TASK:
The line containing "reaction Al(acac)(CH3)* →" marks the end: restate word for word every line from the first line of the entries below through that one.

INFORMATION SHOWN:
formula, case, functional, remark, result
V_O-2H complex in a-InGaZnO₄, "E_F = E_C, 16 sampled sites capable of trapping electrons", r2SCAN, a learned potential made the glass; not checked against measurements, site fraction with stable q = +2 100 %
precursor complex in the gas-phase ligand metathesis of RhCl(PF₃)₂ with Zn(C₂H₅)₂ giving Rh(C₂H₅)(PF₃)₂ and Zn(C₂H₅)Cl, singlet state, PBE0-D3(BJ)//ωB97X-D3(BJ), not checked against measurements, relative enthalpy at 298 K (vs. separated reactants) -86.7 kJ mol⁻¹
single Zr atom on suspended single-layer 1H-MoS₂ with one V_S in the top face, "adsorption from the upper side, 80 sheet atoms per supercell", r²SCAN+rVV10, -, HOMO energy relative to the vacuum level on the atom's side -5.55 eV; energy of the lowest unoccupied state referenced to the atom-side vacuum level -4.04 eV
HCl adsorbed on α-quartz SiO2(10-10) with 7.6 vicinal silanols per nm², "intact molecule, surface coverage 0.76 nm^-2", RPBE-D3//r²SCAN+rVV10, the same calculation in r2SCAN+rVV10 missed its lab check, "adsorption energy, defined as E(adsorbate/surface) − E(surface) − E(free adsorbate) -0.30 eV"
First-principles data

formula & case & functional & remark & result \\
\hline
the reaction BHCl* → BCl* + H* on Mo(110) & - & rev-vdW-DF2 & this method missed its lab check & activation barrier relative to the adsorbed reactant 0.23 eV \\
the reaction Ru(EtCp)(dmpd)* → Ru(cyclo[C(CH2CH3)CCHCHCH])(dmpd)* + H* on Ru(10-15) & dmpd: 2,4-dimethylpentadienyl & RPBE//rev-vdW-DF2 & the barrier may be far too high, as the path may not begin at the reactant's lowest pose & activation barrier relative to the adsorbed reactant 1.06 eV; E$_{TS}$ relative to the gas-phase reactant -0.48 eV \\
reaction Zn(dmap)* → Zn* + dmap* on Cu(111) & dmap: 1-dimethylamino-2-propoxide & r2SCAN+rVV10//rev-vdW-DF2 & the same calculation in rev-vdW-DF2 missed its lab check & activation barrier relative to the adsorbed reactant 0.77 eV \\
reaction Ti(CH3CH(CH3)O)3(NH3)* → Ti(CH3CH(CH3)O)3* + NH3* on N/Ti-terminated TiN(100) & - & RPBE//rev-vdW-DF2 & the saddle is mainly another motion than the bond's breaking & activation barrier relative to the adsorbed reactant 0.20 eV \\
reaction Al(acac)(CH3)* → Al(acac)* + CH3* on Rh(111) & acac: acetylacetonate & RPBE//rev-vdW-DF2 & - & activation barrier relative to the adsorbed reactant 0.70 eV \\
(CH$_{3}$)$_{3}$CNH$_{2}$* → CH$_{3}$C(CH$_{2}$)(CH$_{3}$)NH$_{2}$* + H* on Ir(111) & - & optB88-vdW//rev-vdW-DF2 & the same calculation in rev-vdW-DF2 missed its lab check & activation barrier relative to the adsorbed reactant 0.75 eV; E$_{TS}$ relative to the gas-phase reactant -0.87 eV \\
the reaction SiHBr2* → SiBr2* + H* on Si/Ti-terminated C54-TiSi2(131) (axes a < b < c) & - & r2SCAN+rVV10//rev-vdW-DF2 & the same calculation in rev-vdW-DF2 missed its lab check; a reactant or product has no intact minimum & activation barrier relative to the adsorbed reactant 0.79 eV \\
cyclo[CCHCHCHCH]* → CHCHCHCCH* on Al-terminated RuAl(100) & - & r2SCAN+rVV10//rev-vdW-DF2 & the same calculation in rev-vdW-DF2 missed its lab check & activation barrier relative to the adsorbed reactant 2.02 eV \\
the reaction CH2OH* → HCHO* + H* on Hf/N-terminated HfN(100) & - & RPBE//rev-vdW-DF2 & the program warned about an electronic state & activation barrier relative to the adsorbed reactant 0.69 eV \\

Simulation summary

Q: What does r2SCAN give for Hf3Pb2C2 (R-3m)?
A: The formation energy is -0.7 eV per atom.

Task: estimate the PBEsol result for orthorhombic Li4Ta3Mo4Re3N16 (Amm2, orthorhombic).
Answer: formation energy -0.9 eV per atom

Q: What does rev-vdW-DF2 give for monoclinic Co2ZnGa4Ge (Pm, monoclinic)?
A: The formation energy is -0.2 eV per atom.

Task: estimate the r2SCAN result for hexagonal SrLa2Al2TiO9 (P63/mmc, hexagonal).
Answer: formation energy -3.5 eV per atom

Q: What does r2SCAN give for monoclinic CuNbO3 (C2/m, monoclinic)?
A: The formation energy is -2.1 eV per atom.

Task: estimate the r²SCAN+rVV10 result for K2AlBrCl4 (Pbcm).
Answer: formation energy -2.0 eV per atom

Q: What does r2SCAN give for orthorhombic VCo2Ru (Cmcm, orthorhombic)?
A: The formation energy is -0.1 eV per atom.

Q: What does PBEsol give for monoclinic K2Na7Ti3AlAs8 (C2, monoclinic)?
A: The formation energy is -0.5 eV per atom.

Task: estimate the r2SCAN result for CaSn2O4 (Imma).
Answer: formation energy -2.1 eV per atom

Task: estimate the HSE06 result for tetragonal Ag2BeHfTe4 (P-42m, tetragonal).
Answer: formation energy -0.5 eV per atom

Q: What does r2SCAN give for Ca2Zr3O8 (C2/m)?
A: The formation energy is -3.6 eV per atom.

Q: What does r²SCANh give for monoclinic SrZn15SeS15 (Pc, monoclinic)?
A: The formation energy is -1.1 eV per atom.

Q: What does r2SCAN give for triclinic Mg5PtV12O36 (P-1, triclinic)?
A: The formation energy is -2.5 eV per atom.

Q: What does r2SCAN give for tetragonal Mg9Zn8Mn8O25 (I4/mmm, tetragonal)?
A: The formation energy is -2.1 eV per atom.

Q: What does r2SCAN give for cubic NbAl12 (Im-3, cubic)?
A: The formation energy is -0.1 eV per atom.

Task: estimate the r2SCAN result for NaLiAl2O4 (P2/m).
Answer: formation energy -2.8 eV per atom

SOLUTION:
formula, case, functional, remark, result
V_O-2H complex in a-InGaZnO₄, "E_F = E_C, 16 sampled sites capable of trapping electrons", r2SCAN, a learned potential made the glass; not checked against measurements, site fraction with stable q = +2 100 %
precursor complex in the gas-phase ligand metathesis of RhCl(PF₃)₂ with Zn(C₂H₅)₂ giving Rh(C₂H₅)(PF₃)₂ and Zn(C₂H₅)Cl, singlet state, PBE0-D3(BJ)//ωB97X-D3(BJ), not checked against measurements, relative enthalpy at 298 K (vs. separated reactants) -86.7 kJ mol⁻¹
single Zr atom on suspended single-layer 1H-MoS₂ with one V_S in the top face, "adsorption from the upper side, 80 sheet atoms per supercell", r²SCAN+rVV10, -, HOMO energy relative to the vacuum level on the atom's side -5.55 eV; energy of the lowest unoccupied state referenced to the atom-side vacuum level -4.04 eV
HCl adsorbed on α-quartz SiO2(10-10) with 7.6 vicinal silanols per nm², "intact molecule, surface coverage 0.76 nm^-2", RPBE-D3//r²SCAN+rVV10, the same calculation in r2SCAN+rVV10 missed its lab check, "adsorption energy, defined as E(adsorbate/surface) − E(surface) − E(free adsorbate) -0.30 eV"
First-principles data

formula & case & functional & remark & result \\
\hline
the reaction BHCl* → BCl* + H* on Mo(110) & - & rev-vdW-DF2 & this method missed its lab check & activation barrier relative to the adsorbed reactant 0.23 eV \\
the reaction Ru(EtCp)(dmpd)* → Ru(cyclo[C(CH2CH3)CCHCHCH])(dmpd)* + H* on Ru(10-15) & dmpd: 2,4-dimethylpentadienyl & RPBE//rev-vdW-DF2 & the barrier may be far too high, as the path may not begin at the reactant's lowest pose & activation barrier relative to the adsorbed reactant 1.06 eV; E$_{TS}$ relative to the gas-phase reactant -0.48 eV \\
reaction Zn(dmap)* → Zn* + dmap* on Cu(111) & dmap: 1-dimethylamino-2-propoxide & r2SCAN+rVV10//rev-vdW-DF2 & the same calculation in rev-vdW-DF2 missed its lab check & activation barrier relative to the adsorbed reactant 0.77 eV \\
reaction Ti(CH3CH(CH3)O)3(NH3)* → Ti(CH3CH(CH3)O)3* + NH3* on N/Ti-terminated TiN(100) & - & RPBE//rev-vdW-DF2 & the saddle is mainly another motion than the bond's breaking & activation barrier relative to the adsorbed reactant 0.20 eV \\
reaction Al(acac)(CH3)* → Al(acac)* + CH3* on Rh(111) & acac: acetylacetonate & RPBE//rev-vdW-DF2 & - & activation barrier relative to the adsorbed reactant 0.70 eV \\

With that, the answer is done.